EXERCISE BRIEF →
Using the records below, repeat exactly the lines from the one holding "B2 AlNi (space" through the one holding "As₂BaMn₂ (space group", both ends included, and no others.

[Saved entries]
*****
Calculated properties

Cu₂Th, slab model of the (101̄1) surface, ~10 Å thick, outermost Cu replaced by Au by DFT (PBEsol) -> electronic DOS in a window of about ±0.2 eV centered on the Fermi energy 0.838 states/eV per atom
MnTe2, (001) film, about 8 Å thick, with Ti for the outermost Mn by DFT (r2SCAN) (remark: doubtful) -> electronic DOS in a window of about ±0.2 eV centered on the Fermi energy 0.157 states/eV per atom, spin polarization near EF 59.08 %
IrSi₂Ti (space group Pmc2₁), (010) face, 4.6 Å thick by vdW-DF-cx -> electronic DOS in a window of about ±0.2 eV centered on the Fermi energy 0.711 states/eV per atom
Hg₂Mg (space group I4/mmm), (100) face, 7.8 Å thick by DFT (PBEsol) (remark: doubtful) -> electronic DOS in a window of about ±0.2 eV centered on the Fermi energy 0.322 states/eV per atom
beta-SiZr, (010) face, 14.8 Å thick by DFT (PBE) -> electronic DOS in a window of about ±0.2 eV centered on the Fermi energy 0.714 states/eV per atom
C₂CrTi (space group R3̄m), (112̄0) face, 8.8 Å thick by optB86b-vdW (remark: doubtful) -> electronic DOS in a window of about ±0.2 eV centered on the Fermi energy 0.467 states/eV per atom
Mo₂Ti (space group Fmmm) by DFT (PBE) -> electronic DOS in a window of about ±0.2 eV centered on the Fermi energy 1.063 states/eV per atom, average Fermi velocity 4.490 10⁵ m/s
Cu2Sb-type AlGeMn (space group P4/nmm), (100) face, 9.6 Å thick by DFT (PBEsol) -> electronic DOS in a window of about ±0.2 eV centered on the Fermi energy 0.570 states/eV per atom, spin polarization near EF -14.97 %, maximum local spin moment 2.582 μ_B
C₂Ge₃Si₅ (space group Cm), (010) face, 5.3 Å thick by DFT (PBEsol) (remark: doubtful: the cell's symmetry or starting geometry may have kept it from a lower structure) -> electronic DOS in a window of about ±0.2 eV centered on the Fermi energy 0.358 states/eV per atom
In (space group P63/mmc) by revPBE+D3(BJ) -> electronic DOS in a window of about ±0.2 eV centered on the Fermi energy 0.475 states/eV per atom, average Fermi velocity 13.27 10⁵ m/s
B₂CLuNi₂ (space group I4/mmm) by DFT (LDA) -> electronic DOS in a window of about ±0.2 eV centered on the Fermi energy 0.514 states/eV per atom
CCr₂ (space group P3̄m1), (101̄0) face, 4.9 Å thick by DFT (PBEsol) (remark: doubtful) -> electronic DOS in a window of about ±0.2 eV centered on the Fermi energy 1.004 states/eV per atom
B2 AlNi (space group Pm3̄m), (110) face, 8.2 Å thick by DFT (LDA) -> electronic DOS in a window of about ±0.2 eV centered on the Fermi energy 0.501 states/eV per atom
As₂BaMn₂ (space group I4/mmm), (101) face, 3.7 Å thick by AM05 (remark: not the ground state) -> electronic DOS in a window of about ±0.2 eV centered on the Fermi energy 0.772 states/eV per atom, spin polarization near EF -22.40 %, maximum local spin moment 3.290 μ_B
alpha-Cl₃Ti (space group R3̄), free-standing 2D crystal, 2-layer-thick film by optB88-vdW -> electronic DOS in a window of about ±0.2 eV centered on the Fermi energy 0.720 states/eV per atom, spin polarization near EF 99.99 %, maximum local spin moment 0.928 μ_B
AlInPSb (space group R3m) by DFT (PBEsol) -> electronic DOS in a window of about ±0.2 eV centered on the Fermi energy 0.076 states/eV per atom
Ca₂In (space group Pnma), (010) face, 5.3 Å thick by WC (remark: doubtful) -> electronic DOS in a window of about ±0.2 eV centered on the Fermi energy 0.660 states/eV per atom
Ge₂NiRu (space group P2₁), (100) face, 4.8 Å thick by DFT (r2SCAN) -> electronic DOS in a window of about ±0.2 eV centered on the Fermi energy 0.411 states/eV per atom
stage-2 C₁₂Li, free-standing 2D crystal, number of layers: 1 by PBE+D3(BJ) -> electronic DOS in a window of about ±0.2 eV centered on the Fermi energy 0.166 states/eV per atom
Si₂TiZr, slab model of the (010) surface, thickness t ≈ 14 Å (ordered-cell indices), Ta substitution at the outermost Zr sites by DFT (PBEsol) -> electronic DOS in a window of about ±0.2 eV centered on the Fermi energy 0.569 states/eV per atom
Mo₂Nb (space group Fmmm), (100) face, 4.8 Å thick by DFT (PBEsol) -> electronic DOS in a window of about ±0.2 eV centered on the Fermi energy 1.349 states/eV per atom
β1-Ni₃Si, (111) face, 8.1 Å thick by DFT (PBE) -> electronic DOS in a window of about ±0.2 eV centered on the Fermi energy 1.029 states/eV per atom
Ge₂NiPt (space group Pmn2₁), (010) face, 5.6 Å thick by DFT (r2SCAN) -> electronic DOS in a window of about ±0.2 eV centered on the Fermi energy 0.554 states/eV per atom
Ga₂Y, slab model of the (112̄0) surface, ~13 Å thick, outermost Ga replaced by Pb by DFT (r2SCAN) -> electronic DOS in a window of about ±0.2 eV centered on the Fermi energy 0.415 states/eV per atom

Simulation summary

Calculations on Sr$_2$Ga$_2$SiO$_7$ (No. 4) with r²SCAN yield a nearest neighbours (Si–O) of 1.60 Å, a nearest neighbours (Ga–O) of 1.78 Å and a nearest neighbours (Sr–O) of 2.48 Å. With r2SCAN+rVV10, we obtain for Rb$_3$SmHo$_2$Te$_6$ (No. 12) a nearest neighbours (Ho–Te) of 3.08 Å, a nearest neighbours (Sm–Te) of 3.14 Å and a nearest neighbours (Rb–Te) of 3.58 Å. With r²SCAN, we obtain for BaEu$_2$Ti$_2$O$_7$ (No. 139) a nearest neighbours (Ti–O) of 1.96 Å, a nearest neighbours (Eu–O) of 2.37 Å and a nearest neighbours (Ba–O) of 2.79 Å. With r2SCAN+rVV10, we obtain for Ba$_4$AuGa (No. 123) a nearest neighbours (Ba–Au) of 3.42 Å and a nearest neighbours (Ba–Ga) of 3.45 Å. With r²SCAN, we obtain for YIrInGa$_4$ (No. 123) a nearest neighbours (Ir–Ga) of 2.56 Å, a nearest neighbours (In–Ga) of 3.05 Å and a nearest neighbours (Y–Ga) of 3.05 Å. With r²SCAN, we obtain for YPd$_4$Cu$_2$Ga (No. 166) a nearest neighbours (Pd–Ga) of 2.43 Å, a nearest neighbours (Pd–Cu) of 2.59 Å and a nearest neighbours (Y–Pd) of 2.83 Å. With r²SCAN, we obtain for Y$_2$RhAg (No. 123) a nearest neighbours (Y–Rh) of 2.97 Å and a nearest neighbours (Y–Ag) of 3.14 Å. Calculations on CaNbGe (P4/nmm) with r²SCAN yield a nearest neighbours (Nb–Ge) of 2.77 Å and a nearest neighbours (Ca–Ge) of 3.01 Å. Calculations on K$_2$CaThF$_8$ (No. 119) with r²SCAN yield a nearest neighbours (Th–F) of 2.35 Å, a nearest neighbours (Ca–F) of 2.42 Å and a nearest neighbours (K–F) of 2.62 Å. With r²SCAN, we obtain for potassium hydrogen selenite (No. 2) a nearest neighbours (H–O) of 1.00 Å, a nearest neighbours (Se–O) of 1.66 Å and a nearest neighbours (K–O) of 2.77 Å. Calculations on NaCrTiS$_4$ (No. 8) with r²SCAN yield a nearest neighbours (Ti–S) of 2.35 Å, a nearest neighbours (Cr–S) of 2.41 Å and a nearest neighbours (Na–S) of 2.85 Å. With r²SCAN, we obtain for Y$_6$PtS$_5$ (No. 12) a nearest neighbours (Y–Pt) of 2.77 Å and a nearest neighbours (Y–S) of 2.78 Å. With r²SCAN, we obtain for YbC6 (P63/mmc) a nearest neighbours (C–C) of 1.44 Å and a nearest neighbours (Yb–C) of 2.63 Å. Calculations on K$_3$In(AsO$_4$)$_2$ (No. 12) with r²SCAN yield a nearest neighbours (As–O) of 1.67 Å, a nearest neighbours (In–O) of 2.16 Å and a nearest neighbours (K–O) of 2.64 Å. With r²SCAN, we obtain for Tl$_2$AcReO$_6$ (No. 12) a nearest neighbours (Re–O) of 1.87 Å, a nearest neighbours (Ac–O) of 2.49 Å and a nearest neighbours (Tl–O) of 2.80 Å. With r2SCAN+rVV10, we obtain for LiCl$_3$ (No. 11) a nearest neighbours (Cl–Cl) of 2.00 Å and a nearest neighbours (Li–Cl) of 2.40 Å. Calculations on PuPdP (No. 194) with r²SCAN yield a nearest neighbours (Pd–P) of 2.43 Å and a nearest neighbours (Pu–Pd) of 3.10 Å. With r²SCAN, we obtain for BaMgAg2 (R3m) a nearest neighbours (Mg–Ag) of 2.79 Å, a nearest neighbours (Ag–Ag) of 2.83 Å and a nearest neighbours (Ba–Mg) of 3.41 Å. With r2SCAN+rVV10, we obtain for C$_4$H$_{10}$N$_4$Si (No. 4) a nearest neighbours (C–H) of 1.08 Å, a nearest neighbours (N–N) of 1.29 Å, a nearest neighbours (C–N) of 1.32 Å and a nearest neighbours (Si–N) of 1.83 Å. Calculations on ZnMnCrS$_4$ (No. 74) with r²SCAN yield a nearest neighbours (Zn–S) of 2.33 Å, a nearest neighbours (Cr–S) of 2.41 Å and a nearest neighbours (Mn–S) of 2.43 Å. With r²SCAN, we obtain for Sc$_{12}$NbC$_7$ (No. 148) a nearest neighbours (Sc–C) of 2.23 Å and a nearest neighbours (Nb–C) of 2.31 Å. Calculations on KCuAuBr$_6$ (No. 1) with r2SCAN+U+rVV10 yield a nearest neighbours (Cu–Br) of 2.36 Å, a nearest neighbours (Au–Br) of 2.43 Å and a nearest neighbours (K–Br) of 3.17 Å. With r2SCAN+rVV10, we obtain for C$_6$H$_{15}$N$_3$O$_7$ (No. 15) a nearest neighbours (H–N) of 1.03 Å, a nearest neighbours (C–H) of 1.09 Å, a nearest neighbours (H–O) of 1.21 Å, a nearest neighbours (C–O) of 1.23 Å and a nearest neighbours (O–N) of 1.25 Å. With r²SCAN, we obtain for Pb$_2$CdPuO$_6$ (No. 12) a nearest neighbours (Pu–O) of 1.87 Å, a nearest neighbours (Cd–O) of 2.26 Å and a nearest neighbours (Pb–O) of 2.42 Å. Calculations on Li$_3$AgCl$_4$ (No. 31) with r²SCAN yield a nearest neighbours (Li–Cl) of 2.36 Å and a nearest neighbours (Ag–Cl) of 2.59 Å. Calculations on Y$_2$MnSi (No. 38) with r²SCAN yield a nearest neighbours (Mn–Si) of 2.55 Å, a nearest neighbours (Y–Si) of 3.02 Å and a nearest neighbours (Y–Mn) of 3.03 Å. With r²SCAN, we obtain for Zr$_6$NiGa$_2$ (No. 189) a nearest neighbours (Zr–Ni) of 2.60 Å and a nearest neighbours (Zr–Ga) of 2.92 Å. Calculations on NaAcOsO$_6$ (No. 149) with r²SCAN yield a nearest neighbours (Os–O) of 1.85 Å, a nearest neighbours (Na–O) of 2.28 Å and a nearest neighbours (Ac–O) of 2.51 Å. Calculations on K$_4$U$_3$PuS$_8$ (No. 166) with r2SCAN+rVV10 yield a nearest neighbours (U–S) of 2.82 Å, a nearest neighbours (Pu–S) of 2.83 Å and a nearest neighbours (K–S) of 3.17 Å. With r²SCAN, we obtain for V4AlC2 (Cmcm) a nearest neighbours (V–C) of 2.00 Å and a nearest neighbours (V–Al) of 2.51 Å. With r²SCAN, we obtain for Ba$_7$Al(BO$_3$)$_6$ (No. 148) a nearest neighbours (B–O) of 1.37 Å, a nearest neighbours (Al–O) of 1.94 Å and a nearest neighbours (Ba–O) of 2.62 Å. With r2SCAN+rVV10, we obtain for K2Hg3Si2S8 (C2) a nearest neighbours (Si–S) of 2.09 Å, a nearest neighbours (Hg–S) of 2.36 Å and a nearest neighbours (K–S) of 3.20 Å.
*****
RESPONSE TO THIS EXERCISE →
B2 AlNi (space group Pm3̄m), (110) face, 8.2 Å thick by DFT (LDA) -> electronic DOS in a window of about ±0.2 eV centered on the Fermi energy 0.501 states/eV per atom
As₂BaMn₂ (space group I4/mmm), (101) face, 3.7 Å thick by AM05 (remark: not the ground state) -> electronic DOS in a window of about ±0.2 eV centered on the Fermi energy 0.772 states/eV per atom, spin polarization near EF -22.40 %, maximum local spin moment 3.290 μ_B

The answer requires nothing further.